ABOUT THIS TASK: Instruction for the data below: set down exactly the lines from the line with "When a neutral Zn" to the line with "When a Si-for-As", inclusive, and no others.

┌─ EXTRACTED ENTRIES

Simulation summary

When Hf5AlSn2 [C2/c] is calculated with WC, the DOS near EF (about ±0.4 eV) is 0.853 states/eV per atom.
We ran GGA-PBEsol on Nb4CoAs [P4/mcc] and found that its DOS near EF (about ±0.4 eV) is 0.831 states/eV per atom, its Voigt–Reuss–Hill shear modulus is 99.97 GPa, its E_Hill is 257.2 GPa, its elastic tensor component C11 is 326.0 GPa, its elastic tensor component C12 is 127.7 GPa and its elastic tensor component C13 is 138.5 GPa.
When ZrNbMn4 [P-3m1] is calculated with MS1 (remark: doubtful), the spin polarization around the Fermi energy is -17.00 % and the largest single-site spin moment (m_max) is 3.000 μ_B.
When the (11-20) surface of Cd3Hg2S2Te3 [R3m] (6.6 Å film) is calculated with mBEEF, the E_vac − E_VBM is 5.7 eV.
When the (001) surface of Ca3VN3 [Cmcm] (7.5 Å film) is calculated with LDA, the E_vac − E_VBM is 2.4 eV.
When a neutral vacancy on the Sc sublattice in Sc2Pt9Zn [P4/mmm] (24 atoms per supercell, pure elements as reference) is calculated with r²SCAN+SOC (remark: doubtful: it includes the strain energy of another functional's geometry), the E_form is 5.6 eV.
We ran GGA-PBEsol on PtCu8 [I4/mmm] and found that its volume is 12 A^3/atom.
When a neutral vacancy on the I sublattice in Rb4AuICl2 [P2/m] (32-atom simulation cell) is calculated with GGA-PBEsol, the total magnetic moment per cell is 1 μ_B and the largest single-site spin moment (m_max) is 0.018 μ_B.
When VNi2Ga [I4/mmm] is calculated with PBEsol+DMFT, the largest persistent d-electron local moment in the paramagnet is 0.413 μ_B, the largest instantaneous d-electron local moment is 1.917 μ_B and the ratio of the quasiparticle effective mass to the band mass is 1.450.
When a Pb-for-Sb substitution in a sheet of CoSb2O3Br2 (x_Pb = 25%) is calculated with r²SCAN+rVV10 (remark: not the ground state; doubtful), the electron work function is 5.8 eV.
We ran r²SCAN+D3(BJ) on a neutral Br vacancy (site 2 of 2) in PtBr2I2 [P-1] (30-atom cell) and found that its calculated width of the largest electronic gap close to EF is 0.647 eV and its calculated gap between the highest occupied and lowest unoccupied levels is 0.647 eV.
We ran optB88-vdW on Zr6Si2O15F [P1] (close pair) (remark: doubtful: it includes the strain energy of another functional's geometry) and found that its pairwise interaction energy ΔE_int (positive = repulsive) is 0.282 eV.
When a neutral Co-on-Si antisite defect (3-fold site) in Co2Hf3Si4 [C2/m] (27 atoms per supercell, pure elements as reference) is calculated with SevenNet-0 (machine-learned potential), the E_form is 0.3 eV.
When the (10-10) surface of SrAu6Si [R-3m] (9.7 Å film) is calculated with vdW-DF2, the electron work function is 4.3 eV.
When a BeTlCl3(001) slab [C2/m] (10.5 Å thick) is calculated with HSE, the calculated direct band gap is 5.426 eV.
We ran r²SCAN+D4 on ordered In0.2Al0.8P0.4As0.6 [I-4m2] and found that its calculated width of the largest electronic gap close to EF is 1.645 eV and its calculated gap between the highest occupied and lowest unoccupied levels is 1.645 eV.
We ran PET-OMAD-S+D3(BJ) (machine-learned potential) on an Al2NP(110) slab [Pmc21] (9.0 Å thick) and found that its γ_surf is 1.3 J m-2.
When Co2PdNi2 [R3m] is calculated with r²SCAN, the DOS near EF (about ±0.4 eV) is 1.018 states/eV per atom, the spin polarization around the Fermi energy is -71.62 % and the largest single-site spin moment (m_max) is 1.998 μ_B.
We ran r²SCAN+rVV10 on a MnAu2Zn(110) slab [Fm-3m] (4.4 Å thick) and found that its net magnetization is 1.2 μB/atom.
We ran r²SCAN+SOC on the (100) surface of LaAuAgGe2 [I-4m2] (8.7 Å film) (remark: doubtful: it includes the strain energy of another functional's geometry) and found that its γ_surf is 1.2 J m-2.
We ran TM on Ni3CuSn3 [Cm] and found that its calculated energy gap is 0.0 eV.
When a neutral Zn vacancy (next to 2 Se and 2 Te) in Hg3Zn2Se2Te3 [Cm] (30-atom cell) is calculated with HSE, the calculated width of the largest electronic gap close to EF is 0.700 eV and the calculated gap between the highest occupied and lowest unoccupied levels is 0.000 eV.
We ran r²SCAN on a RhIn2(111) slab [Fm-3m] (10.9 Å thick) and found that its mean NN distance is 2.712 angstrom, its z_max − z_min of the slab's atomic positions is 8.874 angstrom and its shortest interatomic distance is 2.707 angstrom.
We ran r²SCAN on a neutral vacancy on the La sublattice (8-fold site) in La5Sb3Br [P63/mcm] (36 atoms per supercell, pure elements as reference) and found that its E_form is 1.5 eV.
When neutral interstitial Ni in Rh2NiAl4 [R-3m] (28 atoms per supercell, pure elements as reference) is calculated with GGA-PBEsol, the E_form is -1.2 eV.
When In4GaScN6 [Pmm2] is calculated with MACE-MPA-0 (machine-learned potential), the Voigt–Reuss–Hill shear modulus is 49.52 GPa, the E_Hill is 130.6 GPa, the max. Γ phonon freq. (computed cell) is 607.0 cm-1, the mixing enthalpy with respect to Pmm2 Ga5ScN6 and Pmm2 In5ScN6 is 9.439 meV/atom, the Poisson's ratio νH in the Hill approximation is 0.319 and the vL (polycrystal) is 5.560 km s⁻¹.
When an Au-for-Rh substitution in V4Rh4Co [I4/mmm] (1 of 12 replaced) is calculated with SG4 (remark: doubtful: it includes the strain energy of another functional's geometry), the substitutional energy is 1.0 eV.
We ran HSE on a neutral vacancy on the I sublattice in PrBi2O4I [P4/mmm] (32-atom simulation cell) and found that its total magnetic moment per cell is 7.903 μ_B and its largest single-site spin moment (m_max) is 1.922 μ_B.
We ran AK13 on a vanadium-for-W substitution in Mg3WN4 [Pmn21] (1 of 4 replaced) and found that its total magnetic moment per cell is 1 μ_B and its largest single-site spin moment (m_max) is 0.258 μ_B.
When a Si-for-As substitution (4-fold site) in LaIrRhAs2 [Cmme] (1 of 12 replaced) is calculated with r²SCAN+SOC (remark: doubtful: it includes the strain energy of another functional's geometry), the substitutional energy is -0.4 eV.
We ran r²SCAN on a Pb-for-Tl substitution in TlGaO2 [Ima2] (1 of 8 replaced) and found that its calculated width of the largest electronic gap close to EF is 2.530 eV and its calculated gap between the highest occupied and lowest unoccupied levels is 0.000 eV.
When a (110) film of ThAu2In (about 12 Å thick) is calculated with r²SCAN, the DOS near EF (about ±0.2 eV) is 0.539 states/eV per atom.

└─

OUTPUT:
When a neutral Zn vacancy (next to 2 Se and 2 Te) in Hg3Zn2Se2Te3 [Cm] (30-atom cell) is calculated with HSE, the calculated width of the largest electronic gap close to EF is 0.700 eV and the calculated gap between the highest occupied and lowest unoccupied levels is 0.000 eV.
We ran r²SCAN on a RhIn2(111) slab [Fm-3m] (10.9 Å thick) and found that its mean NN distance is 2.712 angstrom, its z_max − z_min of the slab's atomic positions is 8.874 angstrom and its shortest interatomic distance is 2.707 angstrom.
We ran r²SCAN on a neutral vacancy on the La sublattice (8-fold site) in La5Sb3Br [P63/mcm] (36 atoms per supercell, pure elements as reference) and found that its E_form is 1.5 eV.
When neutral interstitial Ni in Rh2NiAl4 [R-3m] (28 atoms per supercell, pure elements as reference) is calculated with GGA-PBEsol, the E_form is -1.2 eV.
When In4GaScN6 [Pmm2] is calculated with MACE-MPA-0 (machine-learned potential), the Voigt–Reuss–Hill shear modulus is 49.52 GPa, the E_Hill is 130.6 GPa, the max. Γ phonon freq. (computed cell) is 607.0 cm-1, the mixing enthalpy with respect to Pmm2 Ga5ScN6 and Pmm2 In5ScN6 is 9.439 meV/atom, the Poisson's ratio νH in the Hill approximation is 0.319 and the vL (polycrystal) is 5.560 km s⁻¹.
When an Au-for-Rh substitution in V4Rh4Co [I4/mmm] (1 of 12 replaced) is calculated with SG4 (remark: doubtful: it includes the strain energy of another functional's geometry), the substitutional energy is 1.0 eV.
We ran HSE on a neutral vacancy on the I sublattice in PrBi2O4I [P4/mmm] (32-atom simulation cell) and found that its total magnetic moment per cell is 7.903 μ_B and its largest single-site spin moment (m_max) is 1.922 μ_B.
We ran AK13 on a vanadium-for-W substitution in Mg3WN4 [Pmn21] (1 of 4 replaced) and found that its total magnetic moment per cell is 1 μ_B and its largest single-site spin moment (m_max) is 0.258 μ_B.
When a Si-for-As substitution (4-fold site) in LaIrRhAs2 [Cmme] (1 of 12 replaced) is calculated with r²SCAN+SOC (remark: doubtful: it includes the strain energy of another functional's geometry), the substitutional energy is -0.4 eV.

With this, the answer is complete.